» **What the task asks**:
Nothing is needed except the lines below that run from the one with "MoCu2O4 | No." through the one with "SnMg2GeN4 | No.", repeated exactly.

» **Record set**:
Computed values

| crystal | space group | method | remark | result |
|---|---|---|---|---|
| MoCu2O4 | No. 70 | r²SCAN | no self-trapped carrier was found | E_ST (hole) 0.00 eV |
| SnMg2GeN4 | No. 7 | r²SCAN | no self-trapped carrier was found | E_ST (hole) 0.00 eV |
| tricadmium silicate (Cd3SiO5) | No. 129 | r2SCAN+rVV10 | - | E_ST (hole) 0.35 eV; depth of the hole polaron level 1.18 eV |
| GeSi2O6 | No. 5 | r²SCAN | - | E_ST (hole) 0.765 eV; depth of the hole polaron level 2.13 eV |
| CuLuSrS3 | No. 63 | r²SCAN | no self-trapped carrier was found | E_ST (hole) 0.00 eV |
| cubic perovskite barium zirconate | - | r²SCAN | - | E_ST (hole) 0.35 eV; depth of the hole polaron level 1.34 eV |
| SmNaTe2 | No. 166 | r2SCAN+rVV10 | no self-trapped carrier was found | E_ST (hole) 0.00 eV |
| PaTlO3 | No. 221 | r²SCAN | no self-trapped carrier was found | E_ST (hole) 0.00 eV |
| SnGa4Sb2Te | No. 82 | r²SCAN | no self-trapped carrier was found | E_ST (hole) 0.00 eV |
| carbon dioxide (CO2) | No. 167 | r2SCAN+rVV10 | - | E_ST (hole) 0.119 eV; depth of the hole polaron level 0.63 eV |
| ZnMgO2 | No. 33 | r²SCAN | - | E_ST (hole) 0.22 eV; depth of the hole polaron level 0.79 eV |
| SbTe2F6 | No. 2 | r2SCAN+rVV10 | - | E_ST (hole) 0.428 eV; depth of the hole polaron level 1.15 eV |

--

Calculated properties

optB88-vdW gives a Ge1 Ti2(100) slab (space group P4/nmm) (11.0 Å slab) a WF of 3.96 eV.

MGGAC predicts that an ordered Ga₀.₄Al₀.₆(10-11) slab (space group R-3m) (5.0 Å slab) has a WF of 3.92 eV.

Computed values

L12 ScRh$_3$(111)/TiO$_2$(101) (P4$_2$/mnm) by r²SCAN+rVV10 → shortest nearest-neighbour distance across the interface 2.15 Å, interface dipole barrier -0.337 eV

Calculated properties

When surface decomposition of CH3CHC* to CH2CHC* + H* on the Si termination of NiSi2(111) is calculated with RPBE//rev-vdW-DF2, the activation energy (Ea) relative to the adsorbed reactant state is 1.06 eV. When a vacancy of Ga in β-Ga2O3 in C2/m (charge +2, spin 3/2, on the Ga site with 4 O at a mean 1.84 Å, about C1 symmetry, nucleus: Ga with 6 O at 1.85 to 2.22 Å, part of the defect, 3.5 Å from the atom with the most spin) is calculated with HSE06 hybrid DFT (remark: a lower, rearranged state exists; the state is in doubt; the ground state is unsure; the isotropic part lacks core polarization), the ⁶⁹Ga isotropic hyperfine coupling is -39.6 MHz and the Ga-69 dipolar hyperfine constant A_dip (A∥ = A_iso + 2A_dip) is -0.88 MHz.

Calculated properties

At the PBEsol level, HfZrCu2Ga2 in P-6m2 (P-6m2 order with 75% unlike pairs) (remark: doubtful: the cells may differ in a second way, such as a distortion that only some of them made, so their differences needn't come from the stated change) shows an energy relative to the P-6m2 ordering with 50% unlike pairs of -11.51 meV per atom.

» **Exercise response**:
| MoCu2O4 | No. 70 | r²SCAN | no self-trapped carrier was found | E_ST (hole) 0.00 eV |
| SnMg2GeN4 | No. 7 | r²SCAN | no self-trapped carrier was found | E_ST (hole) 0.00 eV |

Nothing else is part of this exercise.